* [Problem to work on]: Set out exactly every line of the entries below, starting at the line that holds "mass 0.41 m₀" and stopping after the line that holds "mass ⟨1/mh*⟩⁻¹ 2.129 m₀".

───

1. hydroxylated α-cristobalite SiO2(101) (single silanols, 4.9 OH/nm²), surface O atom (bonded to Si, and to Hf of the adsorbate; 0.4 Å below the adsorbate-free surface's top heavy atom) beside the adsorbed product of the step O-H* + Hf(OiPr)4 → O-Hf(OiPr)3* + iPrOH, at a coverage of 0.61/nm²: r²SCAN+rVV10 (remark: the product may have lower forms) d_O-Si 1.60 Å, oxygen–hafnium bond distance to the adsorbate 1.95 Å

Computed values

compound  symmetry  case  experimental value  theory  remark  result
AlGaInSb3  Pmm2  -  -  DFT-PBEsol  -  E_form -0.1 eV per atom
BaCs2O4Pt  I-4m2  -  -  DFT-r2SCAN  without LO-TO splitting  highest-frequency Γ mode without LO–TO splitting 684 cm-1
AlLuNb2O8  Cm  on the lattice of LuGaNb2O8  -  DFT-r2SCAN  without LO-TO splitting  highest-frequency Γ mode without LO–TO splitting 892 cm-1
rutile-type O2Ta  -  -  -  mBEEF  -  near-Fermi-level density of states (DOS, window half-width ≈ 0.2 eV) 0.373 states/eV per atom
Nb2TaTiW4  C2/m  -  -  PET-OMat-S (machine-learned potential)  -  modulus of rigidity (Hill average) 53.52 GPa; E_VRH 148.5 GPa; Poisson's ratio from the Hill-averaged bulk and shear moduli 0.387; isotropic aggregate VP 4.530 km s⁻¹; polycrystalline shear wave velocity 1.944 km s⁻¹; ΘD (elastic) 255.1 K
CrNbO6Sr2  C2/m  at 2 GPa  -  DFT-PBEsol  not the ground state  maximum site-projected spin moment 2.329 Bohr magnetons
Ge2O8TiZr  Immm  -  -  GW (G0W0@PBE)  -  calculated Eg^dir 3.077 eV
C2F2InO6Rb5  Pm  -  -  DFT-PBEsol  without LO-TO splitting  highest-frequency Γ mode without LO–TO splitting 1451 cm-1
GaGeNaO4  I-4  -  -  DFT-r2SCAN  -  electron effective mass 0.41 m₀
10H-CSi  P3m1  +1% uniaxial strain along [0001]  unstrained CSi (4H): band gap = 3.2 eV (approximate value)  LDA (VWN)  -  calculated band gap 1.9 eV
ordered In0.25Al0.75P  Pmm2  -  -  DFT-HSE06  -  ρ_calc 3.062 g/cm^3; average nearest-neighbor distance 2.389 Å; unit cell dimension a 3.942 Å; cell length b 7.892 Å; unit-cell parameter c 5.574 Å; average nearest-neighbor distance at the 4-coordinate P site 2.417 Å
AlAsSZn  R3m  -2.4% biaxial strain in the (0001) plane  -  PBEsol on HSE06 bands with spin–orbit coupling  -  directionally averaged electron mobility at 300 K 645.8 cm²/Vs; average electron mobility μe parallel to the strain plane at 300 K 588.6 cm²/Vs; μe,⊥(300 K) along the strain-plane normal 760.2 cm²/Vs; hole mobility μh at 300 K (averaged over directions) 154.6 cm²/Vs; mean mobility of holes parallel to the strained plane at 300 K 215.7 cm²/Vs; 300 K hole mobility in the direction normal to the strained plane 32.17 cm²/Vs
NiBiTe  Pmn21  -  -  BEEF-vdW  -  E_form -0.1 eV per atom
CaCdF2H2O2  Pm  -  -  DFT (LDA)  doubtful  directional harmonic mean hole mass ⟨1/mh*⟩⁻¹ 2.129 m₀
GaTaO4  C2/m  -  -  PET-OMAD-S (machine-learned potential)  -  lowest zone-centre optic mode frequency (negative when imaginary) 83.38 cm-1; mean κ_lat (T = 300 K) 7.160 W m-1 K-1; κl,avg (300 K, no isotope scattering) 7.169 W m-1 K-1
Ti3Te2  I4/mmm  on the lattice of Hf3Te2  -  optPBE-vdW  -  lowest zone-centre optic mode frequency (negative when imaginary) 48.19 cm-1
Ag2CaZn2  I4/mmm  -  -  DFT-r2SCAN  -  E_form -0.2 eV per atom
As3CsMg4  P4/mmm  -  -  PET-OMAD-S (machine-learned potential)  -  elastic tensor component C44 12.35 GPa; Poisson's ratio from the Hill-averaged bulk and shear moduli 0.234; isotropic aggregate VP 3.836 km s⁻¹; polycrystalline shear wave velocity 2.260 km s⁻¹; ΘD (elastic) 251.0 K
Ga2NiRhSr  I-4m2  -  -  DFT-HSE06  -  K0 70 GPa
B2CoMn3  Fmm2  on the lattice of PdMn3B2  -  r2SCAN-L  -  near-Fermi-level density of states (DOS, window half-width ≈ 0.2 eV) 0.798 states/eV per atom; spin polarisation near the Fermi level -17.27 %; maximum site-projected spin moment 2.970 Bohr magnetons
TiV2CN2  P3m1  -  -  DFT-HSE06  doubtful: the cells may be in different spin or electronic states, so their differences needn't come from the stated change  near-Fermi-level density of states (DOS, window half-width ≈ 0.2 eV) 0.194 states/eV per atom
AuBiKRb  Ama2  -  -  mBEEF  doubtful  directional harmonic mean hole mass ⟨1/mh*⟩⁻¹ 1.091 m₀
CsLuO2  P6_3/mmc  -  -  WC  -  calculated Eg^dir 2.836 eV
Zr3Ti2NbN6  P3m1  -  -  vdW-DF3-opt1  -  near-Fermi-level density of states (DOS, window half-width ≈ 0.4 eV) 0.396 states/eV per atom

───

* [Answer area]:
GaGeNaO4  I-4  -  -  DFT-r2SCAN  -  electron effective mass 0.41 m₀
10H-CSi  P3m1  +1% uniaxial strain along [0001]  unstrained CSi (4H): band gap = 3.2 eV (approximate value)  LDA (VWN)  -  calculated band gap 1.9 eV
ordered In0.25Al0.75P  Pmm2  -  -  DFT-HSE06  -  ρ_calc 3.062 g/cm^3; average nearest-neighbor distance 2.389 Å; unit cell dimension a 3.942 Å; cell length b 7.892 Å; unit-cell parameter c 5.574 Å; average nearest-neighbor distance at the 4-coordinate P site 2.417 Å
AlAsSZn  R3m  -2.4% biaxial strain in the (0001) plane  -  PBEsol on HSE06 bands with spin–orbit coupling  -  directionally averaged electron mobility at 300 K 645.8 cm²/Vs; average electron mobility μe parallel to the strain plane at 300 K 588.6 cm²/Vs; μe,⊥(300 K) along the strain-plane normal 760.2 cm²/Vs; hole mobility μh at 300 K (averaged over directions) 154.6 cm²/Vs; mean mobility of holes parallel to the strained plane at 300 K 215.7 cm²/Vs; 300 K hole mobility in the direction normal to the strained plane 32.17 cm²/Vs
NiBiTe  Pmn21  -  -  BEEF-vdW  -  E_form -0.1 eV per atom
CaCdF2H2O2  Pm  -  -  DFT (LDA)  doubtful  directional harmonic mean hole mass ⟨1/mh*⟩⁻¹ 2.129 m₀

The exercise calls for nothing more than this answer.